Copy the records out again in full, keeping them identical.

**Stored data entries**
-------------------------

A fitted model's guesses (not first-principles results)

We ran ML-r2SCAN+U on Cu2PdGeO5 (space group Pna21, No. 33) and found that its predicted band gap is 1.05 eV.
We ran ML-r2SCAN+rVV10 with HSE06 band edges on the PdTe2/BiOCl monolayer junction (remark: this method failed a lab check) and found that its electron barrier is 0.11 eV.
When amorphous SiZrOxNy (Si:Zr = 82:18, O:N = 47:53) is calculated with ML-r2SCAN with HSE06's shift (remark: a learned potential made the glass; this method failed a lab check), the predicted Tauc gap is 3.73 eV.
When C6H8N4S (space group C2/c) is calculated with ML-HSE06, the predicted band gap is 3.97 eV.
When ZrMo2N4 (space group P1, No. 1) is calculated with ML-HSEsol, the formation energy is -0.97 eV/atom.
We ran ML-r²SCAN on SrAlSiN3 (space group P21, No. 4) and found that its mean electron effective mass is 0.83 m_e.
We ran ML-r²SCAN on Li2MgZnP2 (space group I-42d) and found that its predicted band gap is 1.77 eV.
When a Si substitutional on vanadium (Si_V) in LaVO4 (space group I41/amd, No. 141) is calculated with an ML model of the study of a defect (r2SCAN, against HSE06's band edges, with one trapped carrier's self-interaction removed) (remark: further charges may be stable), the defect's formation energy in mid-gap, under the growth that favours it is 0.52 eV.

-------------------------

**Solved exercise**
A fitted model's guesses (not first-principles results)

We ran ML-r2SCAN+U on Cu2PdGeO5 (space group Pna21, No. 33) and found that its predicted band gap is 1.05 eV.
We ran ML-r2SCAN+rVV10 with HSE06 band edges on the PdTe2/BiOCl monolayer junction (remark: this method failed a lab check) and found that its electron barrier is 0.11 eV.
When amorphous SiZrOxNy (Si:Zr = 82:18, O:N = 47:53) is calculated with ML-r2SCAN with HSE06's shift (remark: a learned potential made the glass; this method failed a lab check), the predicted Tauc gap is 3.73 eV.
When C6H8N4S (space group C2/c) is calculated with ML-HSE06, the predicted band gap is 3.97 eV.
When ZrMo2N4 (space group P1, No. 1) is calculated with ML-HSEsol, the formation energy is -0.97 eV/atom.
We ran ML-r²SCAN on SrAlSiN3 (space group P21, No. 4) and found that its mean electron effective mass is 0.83 m_e.
We ran ML-r²SCAN on Li2MgZnP2 (space group I-42d) and found that its predicted band gap is 1.77 eV.
When a Si substitutional on vanadium (Si_V) in LaVO4 (space group I41/amd, No. 141) is calculated with an ML model of the study of a defect (r2SCAN, against HSE06's band edges, with one trapped carrier's self-interaction removed) (remark: further charges may be stable), the defect's formation energy in mid-gap, under the growth that favours it is 0.52 eV.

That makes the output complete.